- Description of the task
Copy the lines below verbatim. Begin with the first and end with the line containing "amorphous Al–Nb–Zr–Si–O (11.7".

==============================

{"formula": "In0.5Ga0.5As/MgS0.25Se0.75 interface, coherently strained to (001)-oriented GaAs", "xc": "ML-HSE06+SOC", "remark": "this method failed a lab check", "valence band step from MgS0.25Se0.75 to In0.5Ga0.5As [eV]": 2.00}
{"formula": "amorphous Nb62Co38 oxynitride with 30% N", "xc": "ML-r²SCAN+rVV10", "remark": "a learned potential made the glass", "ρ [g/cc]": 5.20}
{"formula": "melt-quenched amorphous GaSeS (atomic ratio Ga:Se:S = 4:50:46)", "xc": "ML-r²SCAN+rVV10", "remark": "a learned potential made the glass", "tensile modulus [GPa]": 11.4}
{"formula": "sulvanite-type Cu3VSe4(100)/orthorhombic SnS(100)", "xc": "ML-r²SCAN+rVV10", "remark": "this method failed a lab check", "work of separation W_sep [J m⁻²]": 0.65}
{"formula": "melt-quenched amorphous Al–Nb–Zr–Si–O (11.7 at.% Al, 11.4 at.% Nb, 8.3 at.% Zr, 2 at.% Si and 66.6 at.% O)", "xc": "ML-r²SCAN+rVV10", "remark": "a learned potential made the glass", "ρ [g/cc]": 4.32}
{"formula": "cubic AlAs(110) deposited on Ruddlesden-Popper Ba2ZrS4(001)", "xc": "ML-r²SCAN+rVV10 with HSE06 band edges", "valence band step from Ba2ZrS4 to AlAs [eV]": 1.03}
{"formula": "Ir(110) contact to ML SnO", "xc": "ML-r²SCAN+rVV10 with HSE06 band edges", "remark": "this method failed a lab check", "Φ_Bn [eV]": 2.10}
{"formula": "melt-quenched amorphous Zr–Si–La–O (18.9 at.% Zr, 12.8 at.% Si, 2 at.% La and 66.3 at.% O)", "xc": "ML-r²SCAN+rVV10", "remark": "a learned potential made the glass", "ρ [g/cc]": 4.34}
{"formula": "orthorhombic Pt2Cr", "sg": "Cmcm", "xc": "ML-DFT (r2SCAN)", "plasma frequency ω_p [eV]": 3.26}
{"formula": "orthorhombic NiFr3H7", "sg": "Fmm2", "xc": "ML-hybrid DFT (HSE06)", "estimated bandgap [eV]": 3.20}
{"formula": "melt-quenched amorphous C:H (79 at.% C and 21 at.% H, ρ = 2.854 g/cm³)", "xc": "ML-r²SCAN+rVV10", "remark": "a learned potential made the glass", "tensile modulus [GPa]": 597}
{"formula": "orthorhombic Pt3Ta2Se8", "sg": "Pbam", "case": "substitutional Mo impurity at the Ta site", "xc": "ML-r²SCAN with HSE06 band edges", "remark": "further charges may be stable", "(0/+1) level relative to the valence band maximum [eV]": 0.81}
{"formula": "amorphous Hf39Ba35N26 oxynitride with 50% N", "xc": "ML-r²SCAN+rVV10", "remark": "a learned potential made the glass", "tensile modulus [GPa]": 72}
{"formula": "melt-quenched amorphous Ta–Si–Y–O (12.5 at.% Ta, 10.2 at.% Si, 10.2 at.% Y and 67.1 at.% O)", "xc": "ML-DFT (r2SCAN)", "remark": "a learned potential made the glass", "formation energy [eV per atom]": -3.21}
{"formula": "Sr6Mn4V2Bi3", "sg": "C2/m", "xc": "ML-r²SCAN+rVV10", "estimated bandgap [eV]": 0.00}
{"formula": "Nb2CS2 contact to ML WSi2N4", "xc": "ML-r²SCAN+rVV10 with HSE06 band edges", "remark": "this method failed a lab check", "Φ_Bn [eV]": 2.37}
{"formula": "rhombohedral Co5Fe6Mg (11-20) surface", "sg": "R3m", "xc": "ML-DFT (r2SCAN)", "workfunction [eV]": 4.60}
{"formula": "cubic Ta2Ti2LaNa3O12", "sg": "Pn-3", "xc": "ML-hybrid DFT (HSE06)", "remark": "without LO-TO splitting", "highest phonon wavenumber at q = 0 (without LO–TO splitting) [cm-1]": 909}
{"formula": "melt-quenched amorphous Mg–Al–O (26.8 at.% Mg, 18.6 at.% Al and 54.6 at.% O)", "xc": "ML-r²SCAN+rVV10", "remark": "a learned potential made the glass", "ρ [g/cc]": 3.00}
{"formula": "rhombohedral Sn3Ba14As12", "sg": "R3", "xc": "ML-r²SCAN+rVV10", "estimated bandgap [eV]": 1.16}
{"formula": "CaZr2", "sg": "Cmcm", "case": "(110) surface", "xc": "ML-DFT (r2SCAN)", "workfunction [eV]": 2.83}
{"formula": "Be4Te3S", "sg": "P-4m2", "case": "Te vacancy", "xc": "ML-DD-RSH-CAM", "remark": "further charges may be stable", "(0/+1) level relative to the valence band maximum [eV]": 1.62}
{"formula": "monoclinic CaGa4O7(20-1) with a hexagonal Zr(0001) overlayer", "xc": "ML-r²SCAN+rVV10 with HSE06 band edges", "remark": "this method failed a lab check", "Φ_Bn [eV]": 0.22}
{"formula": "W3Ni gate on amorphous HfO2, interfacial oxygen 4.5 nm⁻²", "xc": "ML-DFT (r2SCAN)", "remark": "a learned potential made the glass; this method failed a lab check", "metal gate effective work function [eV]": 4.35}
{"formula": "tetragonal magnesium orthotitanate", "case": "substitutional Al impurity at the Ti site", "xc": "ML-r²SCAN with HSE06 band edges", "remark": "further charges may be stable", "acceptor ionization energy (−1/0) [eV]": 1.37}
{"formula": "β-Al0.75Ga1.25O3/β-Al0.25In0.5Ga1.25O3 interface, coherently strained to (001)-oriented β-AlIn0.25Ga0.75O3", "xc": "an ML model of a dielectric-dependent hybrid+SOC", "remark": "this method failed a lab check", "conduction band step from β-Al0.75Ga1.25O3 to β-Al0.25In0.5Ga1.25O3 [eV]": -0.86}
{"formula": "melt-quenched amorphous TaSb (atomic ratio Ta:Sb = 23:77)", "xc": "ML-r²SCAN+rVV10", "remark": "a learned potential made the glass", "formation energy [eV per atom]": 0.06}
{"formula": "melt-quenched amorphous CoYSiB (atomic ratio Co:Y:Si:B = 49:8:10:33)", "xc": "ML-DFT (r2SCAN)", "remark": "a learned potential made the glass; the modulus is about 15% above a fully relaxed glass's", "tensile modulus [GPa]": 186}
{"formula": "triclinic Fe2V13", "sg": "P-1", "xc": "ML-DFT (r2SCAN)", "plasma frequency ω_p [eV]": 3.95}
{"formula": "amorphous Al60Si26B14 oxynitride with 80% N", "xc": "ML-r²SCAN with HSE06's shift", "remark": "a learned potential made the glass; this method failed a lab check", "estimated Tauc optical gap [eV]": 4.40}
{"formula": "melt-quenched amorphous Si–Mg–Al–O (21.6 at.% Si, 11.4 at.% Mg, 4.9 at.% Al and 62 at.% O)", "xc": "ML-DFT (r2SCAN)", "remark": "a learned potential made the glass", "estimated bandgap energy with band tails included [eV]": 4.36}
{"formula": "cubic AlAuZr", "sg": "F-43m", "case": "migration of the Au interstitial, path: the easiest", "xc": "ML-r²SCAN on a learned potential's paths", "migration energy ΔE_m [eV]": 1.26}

==============================

- Result for this task
{"formula": "In0.5Ga0.5As/MgS0.25Se0.75 interface, coherently strained to (001)-oriented GaAs", "xc": "ML-HSE06+SOC", "remark": "this method failed a lab check", "valence band step from MgS0.25Se0.75 to In0.5Ga0.5As [eV]": 2.00}
{"formula": "amorphous Nb62Co38 oxynitride with 30% N", "xc": "ML-r²SCAN+rVV10", "remark": "a learned potential made the glass", "ρ [g/cc]": 5.20}
{"formula": "melt-quenched amorphous GaSeS (atomic ratio Ga:Se:S = 4:50:46)", "xc": "ML-r²SCAN+rVV10", "remark": "a learned potential made the glass", "tensile modulus [GPa]": 11.4}
{"formula": "sulvanite-type Cu3VSe4(100)/orthorhombic SnS(100)", "xc": "ML-r²SCAN+rVV10", "remark": "this method failed a lab check", "work of separation W_sep [J m⁻²]": 0.65}
{"formula": "melt-quenched amorphous Al–Nb–Zr–Si–O (11.7 at.% Al, 11.4 at.% Nb, 8.3 at.% Zr, 2 at.% Si and 66.6 at.% O)", "xc": "ML-r²SCAN+rVV10", "remark": "a learned potential made the glass", "ρ [g/cc]": 4.32}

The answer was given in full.